Each record should be copied exactly, and none of them omitted.

▶ [Supplied data]
BEGIN
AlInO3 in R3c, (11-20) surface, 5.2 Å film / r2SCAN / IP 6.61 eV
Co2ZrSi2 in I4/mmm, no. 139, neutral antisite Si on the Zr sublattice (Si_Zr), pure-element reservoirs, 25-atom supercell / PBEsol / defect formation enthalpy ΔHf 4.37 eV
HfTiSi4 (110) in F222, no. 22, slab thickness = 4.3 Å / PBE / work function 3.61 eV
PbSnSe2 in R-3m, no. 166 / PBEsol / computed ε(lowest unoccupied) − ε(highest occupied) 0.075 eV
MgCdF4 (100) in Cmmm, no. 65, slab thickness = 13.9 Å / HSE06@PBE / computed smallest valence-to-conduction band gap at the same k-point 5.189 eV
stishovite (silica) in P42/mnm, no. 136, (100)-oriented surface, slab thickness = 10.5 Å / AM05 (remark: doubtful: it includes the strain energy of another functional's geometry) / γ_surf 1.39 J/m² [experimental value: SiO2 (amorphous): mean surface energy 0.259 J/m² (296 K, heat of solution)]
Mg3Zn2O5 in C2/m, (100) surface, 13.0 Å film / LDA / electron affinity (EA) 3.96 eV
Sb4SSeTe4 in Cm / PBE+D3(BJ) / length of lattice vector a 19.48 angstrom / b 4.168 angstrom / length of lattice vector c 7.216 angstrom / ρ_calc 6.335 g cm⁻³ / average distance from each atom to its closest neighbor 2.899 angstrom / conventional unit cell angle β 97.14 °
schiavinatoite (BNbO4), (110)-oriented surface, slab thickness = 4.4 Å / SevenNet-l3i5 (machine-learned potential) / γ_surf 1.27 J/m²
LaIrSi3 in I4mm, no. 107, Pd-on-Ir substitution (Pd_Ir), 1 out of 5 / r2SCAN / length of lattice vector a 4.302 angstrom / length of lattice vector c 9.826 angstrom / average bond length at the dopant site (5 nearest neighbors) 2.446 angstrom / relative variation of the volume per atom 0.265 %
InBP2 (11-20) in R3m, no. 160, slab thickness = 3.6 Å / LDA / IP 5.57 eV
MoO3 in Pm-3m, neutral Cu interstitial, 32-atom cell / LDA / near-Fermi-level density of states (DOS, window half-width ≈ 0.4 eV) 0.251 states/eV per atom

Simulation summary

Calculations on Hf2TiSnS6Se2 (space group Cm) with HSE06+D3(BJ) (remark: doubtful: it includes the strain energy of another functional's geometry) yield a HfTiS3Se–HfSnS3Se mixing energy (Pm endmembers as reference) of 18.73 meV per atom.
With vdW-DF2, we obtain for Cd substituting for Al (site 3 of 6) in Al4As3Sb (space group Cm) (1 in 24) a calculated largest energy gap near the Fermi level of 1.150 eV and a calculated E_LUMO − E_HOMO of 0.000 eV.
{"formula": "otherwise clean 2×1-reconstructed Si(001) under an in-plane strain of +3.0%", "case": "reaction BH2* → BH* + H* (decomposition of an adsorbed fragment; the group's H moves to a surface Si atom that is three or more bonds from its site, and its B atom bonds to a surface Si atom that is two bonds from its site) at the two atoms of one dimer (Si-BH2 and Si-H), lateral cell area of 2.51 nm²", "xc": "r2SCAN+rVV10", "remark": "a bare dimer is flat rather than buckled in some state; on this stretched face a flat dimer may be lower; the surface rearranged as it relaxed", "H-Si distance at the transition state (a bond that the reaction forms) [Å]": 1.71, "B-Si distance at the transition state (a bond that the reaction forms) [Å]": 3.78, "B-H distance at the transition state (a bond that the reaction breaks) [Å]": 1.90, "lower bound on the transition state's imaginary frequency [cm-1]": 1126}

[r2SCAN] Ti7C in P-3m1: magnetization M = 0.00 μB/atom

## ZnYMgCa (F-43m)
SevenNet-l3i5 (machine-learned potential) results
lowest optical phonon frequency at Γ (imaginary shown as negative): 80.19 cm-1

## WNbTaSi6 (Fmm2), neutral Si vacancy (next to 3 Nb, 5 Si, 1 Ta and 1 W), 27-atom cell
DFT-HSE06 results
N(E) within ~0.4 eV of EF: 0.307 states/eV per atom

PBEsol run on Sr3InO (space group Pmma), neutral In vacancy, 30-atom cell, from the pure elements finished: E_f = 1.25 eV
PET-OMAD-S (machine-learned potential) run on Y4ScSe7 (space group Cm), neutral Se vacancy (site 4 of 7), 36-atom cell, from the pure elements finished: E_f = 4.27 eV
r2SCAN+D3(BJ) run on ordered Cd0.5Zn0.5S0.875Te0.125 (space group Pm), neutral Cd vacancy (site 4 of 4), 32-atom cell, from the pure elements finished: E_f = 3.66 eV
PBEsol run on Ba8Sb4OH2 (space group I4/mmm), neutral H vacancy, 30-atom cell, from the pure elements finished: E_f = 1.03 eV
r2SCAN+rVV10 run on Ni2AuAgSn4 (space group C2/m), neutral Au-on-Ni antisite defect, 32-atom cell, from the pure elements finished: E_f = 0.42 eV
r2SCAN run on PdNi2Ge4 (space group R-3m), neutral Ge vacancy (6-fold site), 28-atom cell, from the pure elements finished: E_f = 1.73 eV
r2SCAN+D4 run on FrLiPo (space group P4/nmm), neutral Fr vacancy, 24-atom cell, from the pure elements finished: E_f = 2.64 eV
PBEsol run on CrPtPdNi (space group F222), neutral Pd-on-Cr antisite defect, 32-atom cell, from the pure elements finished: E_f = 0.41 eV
END
▶ [Task response]
AlInO3 in R3c, (11-20) surface, 5.2 Å film / r2SCAN / IP 6.61 eV
Co2ZrSi2 in I4/mmm, no. 139, neutral antisite Si on the Zr sublattice (Si_Zr), pure-element reservoirs, 25-atom supercell / PBEsol / defect formation enthalpy ΔHf 4.37 eV
HfTiSi4 (110) in F222, no. 22, slab thickness = 4.3 Å / PBE / work function 3.61 eV
PbSnSe2 in R-3m, no. 166 / PBEsol / computed ε(lowest unoccupied) − ε(highest occupied) 0.075 eV
MgCdF4 (100) in Cmmm, no. 65, slab thickness = 13.9 Å / HSE06@PBE / computed smallest valence-to-conduction band gap at the same k-point 5.189 eV
stishovite (silica) in P42/mnm, no. 136, (100)-oriented surface, slab thickness = 10.5 Å / AM05 (remark: doubtful: it includes the strain energy of another functional's geometry) / γ_surf 1.39 J/m² [experimental value: SiO2 (amorphous): mean surface energy 0.259 J/m² (296 K, heat of solution)]
Mg3Zn2O5 in C2/m, (100) surface, 13.0 Å film / LDA / electron affinity (EA) 3.96 eV
Sb4SSeTe4 in Cm / PBE+D3(BJ) / length of lattice vector a 19.48 angstrom / b 4.168 angstrom / length of lattice vector c 7.216 angstrom / ρ_calc 6.335 g cm⁻³ / average distance from each atom to its closest neighbor 2.899 angstrom / conventional unit cell angle β 97.14 °
schiavinatoite (BNbO4), (110)-oriented surface, slab thickness = 4.4 Å / SevenNet-l3i5 (machine-learned potential) / γ_surf 1.27 J/m²
LaIrSi3 in I4mm, no. 107, Pd-on-Ir substitution (Pd_Ir), 1 out of 5 / r2SCAN / length of lattice vector a 4.302 angstrom / length of lattice vector c 9.826 angstrom / average bond length at the dopant site (5 nearest neighbors) 2.446 angstrom / relative variation of the volume per atom 0.265 %
InBP2 (11-20) in R3m, no. 160, slab thickness = 3.6 Å / LDA / IP 5.57 eV
MoO3 in Pm-3m, neutral Cu interstitial, 32-atom cell / LDA / near-Fermi-level density of states (DOS, window half-width ≈ 0.4 eV) 0.251 states/eV per atom

Simulation summary

Calculations on Hf2TiSnS6Se2 (space group Cm) with HSE06+D3(BJ) (remark: doubtful: it includes the strain energy of another functional's geometry) yield a HfTiS3Se–HfSnS3Se mixing energy (Pm endmembers as reference) of 18.73 meV per atom.
With vdW-DF2, we obtain for Cd substituting for Al (site 3 of 6) in Al4As3Sb (space group Cm) (1 in 24) a calculated largest energy gap near the Fermi level of 1.150 eV and a calculated E_LUMO − E_HOMO of 0.000 eV.
{"formula": "otherwise clean 2×1-reconstructed Si(001) under an in-plane strain of +3.0%", "case": "reaction BH2* → BH* + H* (decomposition of an adsorbed fragment; the group's H moves to a surface Si atom that is three or more bonds from its site, and its B atom bonds to a surface Si atom that is two bonds from its site) at the two atoms of one dimer (Si-BH2 and Si-H), lateral cell area of 2.51 nm²", "xc": "r2SCAN+rVV10", "remark": "a bare dimer is flat rather than buckled in some state; on this stretched face a flat dimer may be lower; the surface rearranged as it relaxed", "H-Si distance at the transition state (a bond that the reaction forms) [Å]": 1.71, "B-Si distance at the transition state (a bond that the reaction forms) [Å]": 3.78, "B-H distance at the transition state (a bond that the reaction breaks) [Å]": 1.90, "lower bound on the transition state's imaginary frequency [cm-1]": 1126}

[r2SCAN] Ti7C in P-3m1: magnetization M = 0.00 μB/atom

## ZnYMgCa (F-43m)
SevenNet-l3i5 (machine-learned potential) results
lowest optical phonon frequency at Γ (imaginary shown as negative): 80.19 cm-1

## WNbTaSi6 (Fmm2), neutral Si vacancy (next to 3 Nb, 5 Si, 1 Ta and 1 W), 27-atom cell
DFT-HSE06 results
N(E) within ~0.4 eV of EF: 0.307 states/eV per atom

PBEsol run on Sr3InO (space group Pmma), neutral In vacancy, 30-atom cell, from the pure elements finished: E_f = 1.25 eV
PET-OMAD-S (machine-learned potential) run on Y4ScSe7 (space group Cm), neutral Se vacancy (site 4 of 7), 36-atom cell, from the pure elements finished: E_f = 4.27 eV
r2SCAN+D3(BJ) run on ordered Cd0.5Zn0.5S0.875Te0.125 (space group Pm), neutral Cd vacancy (site 4 of 4), 32-atom cell, from the pure elements finished: E_f = 3.66 eV
PBEsol run on Ba8Sb4OH2 (space group I4/mmm), neutral H vacancy, 30-atom cell, from the pure elements finished: E_f = 1.03 eV
r2SCAN+rVV10 run on Ni2AuAgSn4 (space group C2/m), neutral Au-on-Ni antisite defect, 32-atom cell, from the pure elements finished: E_f = 0.42 eV
r2SCAN run on PdNi2Ge4 (space group R-3m), neutral Ge vacancy (6-fold site), 28-atom cell, from the pure elements finished: E_f = 1.73 eV
r2SCAN+D4 run on FrLiPo (space group P4/nmm), neutral Fr vacancy, 24-atom cell, from the pure elements finished: E_f = 2.64 eV
PBEsol run on CrPtPdNi (space group F222), neutral Pd-on-Cr antisite defect, 32-atom cell, from the pure elements finished: E_f = 0.41 eV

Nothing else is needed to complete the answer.